Gather, from the data below, each line in which the word "free" occurs.

Top of SOURCE INFORMATION

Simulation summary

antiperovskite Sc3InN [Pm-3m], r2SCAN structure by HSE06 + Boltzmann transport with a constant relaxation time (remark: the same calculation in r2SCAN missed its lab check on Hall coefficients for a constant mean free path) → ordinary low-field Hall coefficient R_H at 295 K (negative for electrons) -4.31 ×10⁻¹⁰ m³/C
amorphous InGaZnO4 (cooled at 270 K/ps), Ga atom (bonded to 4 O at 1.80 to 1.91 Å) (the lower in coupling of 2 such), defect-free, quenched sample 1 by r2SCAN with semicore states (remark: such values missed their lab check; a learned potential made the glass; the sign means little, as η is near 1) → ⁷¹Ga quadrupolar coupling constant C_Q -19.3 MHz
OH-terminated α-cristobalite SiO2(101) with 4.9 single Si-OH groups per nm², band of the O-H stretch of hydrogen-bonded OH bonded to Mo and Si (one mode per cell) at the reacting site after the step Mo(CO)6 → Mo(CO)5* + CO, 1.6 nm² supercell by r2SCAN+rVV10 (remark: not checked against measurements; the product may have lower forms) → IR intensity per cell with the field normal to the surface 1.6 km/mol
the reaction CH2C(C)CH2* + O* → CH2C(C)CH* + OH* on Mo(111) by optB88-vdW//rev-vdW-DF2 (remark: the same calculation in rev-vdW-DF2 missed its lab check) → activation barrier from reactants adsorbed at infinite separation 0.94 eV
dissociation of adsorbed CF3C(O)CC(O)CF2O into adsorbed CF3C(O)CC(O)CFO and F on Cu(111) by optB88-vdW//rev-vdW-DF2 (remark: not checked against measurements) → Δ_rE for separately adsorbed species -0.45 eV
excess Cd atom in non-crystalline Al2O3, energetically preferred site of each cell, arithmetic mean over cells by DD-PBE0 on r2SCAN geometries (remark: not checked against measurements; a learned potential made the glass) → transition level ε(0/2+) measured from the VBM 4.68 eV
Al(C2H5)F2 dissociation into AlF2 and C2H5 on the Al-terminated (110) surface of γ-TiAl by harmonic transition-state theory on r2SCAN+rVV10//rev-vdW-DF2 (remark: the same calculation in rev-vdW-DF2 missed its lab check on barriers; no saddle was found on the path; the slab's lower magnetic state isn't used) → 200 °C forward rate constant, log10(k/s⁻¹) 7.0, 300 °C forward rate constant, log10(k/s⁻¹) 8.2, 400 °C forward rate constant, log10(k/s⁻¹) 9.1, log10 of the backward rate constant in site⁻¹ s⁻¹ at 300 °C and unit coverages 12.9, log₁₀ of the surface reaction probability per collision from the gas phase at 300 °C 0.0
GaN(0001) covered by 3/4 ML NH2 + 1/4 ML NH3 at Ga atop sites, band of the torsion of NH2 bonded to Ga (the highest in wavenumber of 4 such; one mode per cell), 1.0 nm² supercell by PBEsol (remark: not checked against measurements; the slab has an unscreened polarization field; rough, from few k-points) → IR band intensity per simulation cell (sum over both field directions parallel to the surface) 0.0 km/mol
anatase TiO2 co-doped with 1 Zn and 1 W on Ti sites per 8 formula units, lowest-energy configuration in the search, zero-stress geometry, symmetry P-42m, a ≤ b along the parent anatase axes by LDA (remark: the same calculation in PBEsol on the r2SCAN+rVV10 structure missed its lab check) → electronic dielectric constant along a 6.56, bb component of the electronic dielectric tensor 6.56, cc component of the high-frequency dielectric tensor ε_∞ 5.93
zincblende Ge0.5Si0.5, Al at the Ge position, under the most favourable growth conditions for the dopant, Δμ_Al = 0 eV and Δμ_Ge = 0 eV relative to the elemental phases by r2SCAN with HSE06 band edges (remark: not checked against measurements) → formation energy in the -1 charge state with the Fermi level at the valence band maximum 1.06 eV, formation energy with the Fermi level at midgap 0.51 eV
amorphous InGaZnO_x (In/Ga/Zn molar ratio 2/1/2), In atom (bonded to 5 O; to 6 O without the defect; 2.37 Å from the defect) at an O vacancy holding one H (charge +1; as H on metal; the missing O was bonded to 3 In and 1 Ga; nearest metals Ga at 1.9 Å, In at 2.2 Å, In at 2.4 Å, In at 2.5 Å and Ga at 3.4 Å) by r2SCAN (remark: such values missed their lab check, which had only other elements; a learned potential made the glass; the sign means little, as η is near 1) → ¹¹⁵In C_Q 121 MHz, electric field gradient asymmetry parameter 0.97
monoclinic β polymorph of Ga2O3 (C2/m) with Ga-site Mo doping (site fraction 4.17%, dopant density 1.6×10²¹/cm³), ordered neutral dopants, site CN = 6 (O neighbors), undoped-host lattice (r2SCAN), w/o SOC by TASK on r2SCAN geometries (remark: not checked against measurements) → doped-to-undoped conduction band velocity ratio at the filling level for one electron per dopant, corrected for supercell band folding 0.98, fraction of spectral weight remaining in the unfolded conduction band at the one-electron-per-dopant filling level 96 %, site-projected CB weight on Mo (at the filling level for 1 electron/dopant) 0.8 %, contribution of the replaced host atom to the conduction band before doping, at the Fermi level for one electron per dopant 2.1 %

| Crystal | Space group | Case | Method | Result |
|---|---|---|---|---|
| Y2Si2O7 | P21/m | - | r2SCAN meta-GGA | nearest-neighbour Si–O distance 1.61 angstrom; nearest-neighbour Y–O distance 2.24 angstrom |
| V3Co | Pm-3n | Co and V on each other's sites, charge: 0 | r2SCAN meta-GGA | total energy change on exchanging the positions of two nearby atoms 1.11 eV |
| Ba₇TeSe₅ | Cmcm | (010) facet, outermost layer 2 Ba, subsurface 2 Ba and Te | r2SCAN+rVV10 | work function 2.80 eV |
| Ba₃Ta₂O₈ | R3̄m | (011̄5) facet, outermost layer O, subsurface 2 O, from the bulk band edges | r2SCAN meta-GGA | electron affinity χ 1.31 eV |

Bottom of SOURCE INFORMATION

• _TASK SOLUTION_:
antiperovskite Sc3InN [Pm-3m], r2SCAN structure by HSE06 + Boltzmann transport with a constant relaxation time (remark: the same calculation in r2SCAN missed its lab check on Hall coefficients for a constant mean free path) → ordinary low-field Hall coefficient R_H at 295 K (negative for electrons) -4.31 ×10⁻¹⁰ m³/C
amorphous InGaZnO4 (cooled at 270 K/ps), Ga atom (bonded to 4 O at 1.80 to 1.91 Å) (the lower in coupling of 2 such), defect-free, quenched sample 1 by r2SCAN with semicore states (remark: such values missed their lab check; a learned potential made the glass; the sign means little, as η is near 1) → ⁷¹Ga quadrupolar coupling constant C_Q -19.3 MHz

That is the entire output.